Your task is to copy the lines of the data below from the line holding "MgCd4Hg3S8 (P3m1) was" through the line holding "Within DFT-HSE06, Ga2Al2BAs5", inclusive, exactly and with nothing added.

Given records Block Start

SrAl2Te4 (I422) was studied in WC, where its calculated smallest direct gap equals 1.535 eV.
Cs2CaCd2Se4 (C2/m) (-2% biaxial strain in the (010) plane) was studied in DFT-HSE06, where its calculated smallest direct gap equals 2.429 eV.
B4PAsSb2 (I-42m) (-1.5% biaxial strain in the (001) plane) was studied in HSE12, where its calculated smallest direct gap equals 1.637 eV.
Measurements on SnO (P4/nmm) find a smallest direct gap of 2.5 eV. SnO (Pmn21) was studied in DD-r2SCANH, where its calculated smallest direct gap equals 3.214 eV.
Al6 As5 Ga1 P2 (R3m, no. 160) was studied in LAK, where its calculated smallest direct gap equals 2.375 eV.
As2 O7 Zn2 (C2/m, no. 12) (on the lattice of Mn2As2O7) was studied in DFT-PBEsol (remark: doubtful), where its calculated smallest direct gap equals 2.103 eV.
Ca2 O1 Te1 (P4/nmm, no. 129) was studied in DD-RSH-CAM+SOC, where its calculated smallest direct gap equals 3.139 eV.
Sr2SSe (P4/mmm) (-2.25% biaxial strain in the (110) plane, other dimensions held) was studied in RS-DDH, where its calculated smallest direct gap equals 3.483 eV.
Within DD-r2SCANH, Ir1 K1 S2 (P3̄m1, no. 164) is found to have a calculated smallest direct gap of 2.550 eV.
MgCd4Hg3S8 (P3m1) was studied in DFT-HSE06, where its calculated smallest direct gap equals 1.326 eV.
Within DFT-HSE06, Ga2Al2BAs5 (R3m) is found to have a calculated smallest direct gap of 0.782 eV.
Within DFT-HSE06, YSc2Ga2N5 (I4/mmm) (on the lattice of YSc2In2N5) (remark: doubtful) is found to have a calculated smallest direct gap of 0.595 eV.
Al1 In2 Lu1 S6 (R3, no. 146) (on the lattice of Y2LuAlS6) was studied in optB88-vdW, where its calculated smallest direct gap equals 1.324 eV.
Cd1 Pb2 Sn1 Te4 (R3m, no. 160) was studied in BLYP (remark: doubtful: it relaxed to a cell whose proportions differ from the given one's by over 8%), where its calculated smallest direct gap equals 0.931 eV.
Ac1 Na2 S4 Y1 (P2/m, no. 10) was studied in DFT-HSE06, where its calculated smallest direct gap equals 3.466 eV.
MgCd3Se4 (R3m) (on the lattice of MgCd3S4) was studied in DFT (LDA), where its calculated smallest direct gap equals 1.041 eV.
Be3Cd2Zn2Te7 (R3m) was studied in DFT-HSE06, where its calculated smallest direct gap equals 2.192 eV.
Au1 Bi1 Na1 Rb1 (Ama2, no. 40) was studied in r2SCAN+D4, where its calculated smallest direct gap equals 0.991 eV.
Within DD-r2SCANH, ordered LiCl₀.₅Br₀.₅ (P4̄m2, no. 115) (at 0.5 GPa) is found to have a calculated smallest direct gap of 8.469 eV.
In the lab, SnO2 (P42/mnm) shows a band gap of 3.6 eV (tetragonal). Within DFT-r2SCAN, rutile SnO₂ (P4₂/mnm, no. 136) is found to have a calculated smallest direct gap of 1.733 eV.
Within MN12-SX, Pb3 S2 Te1 (P3̄m1, no. 164) is found to have a calculated smallest direct gap of 1.286 eV.
Ba2 Br6 Cs1 Tl1 (R3, no. 146) was studied in SOGGA11-X, where its calculated smallest direct gap equals 6.710 eV.
Within DFT-HSE06, NaBiF4 (P4/mmm) is found to have a calculated smallest direct gap of 6.535 eV.
monoclinic HfMo₂O₈ (C2/c, no. 15) (+2% biaxial strain in the (001) plane, other dimensions held) was studied in r2SCAN+SOC, where its calculated smallest direct gap equals 3.338 eV.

Given records Block End

=== Response ===
MgCd4Hg3S8 (P3m1) was studied in DFT-HSE06, where its calculated smallest direct gap equals 1.326 eV.
Within DFT-HSE06, Ga2Al2BAs5 (R3m) is found to have a calculated smallest direct gap of 0.782 eV.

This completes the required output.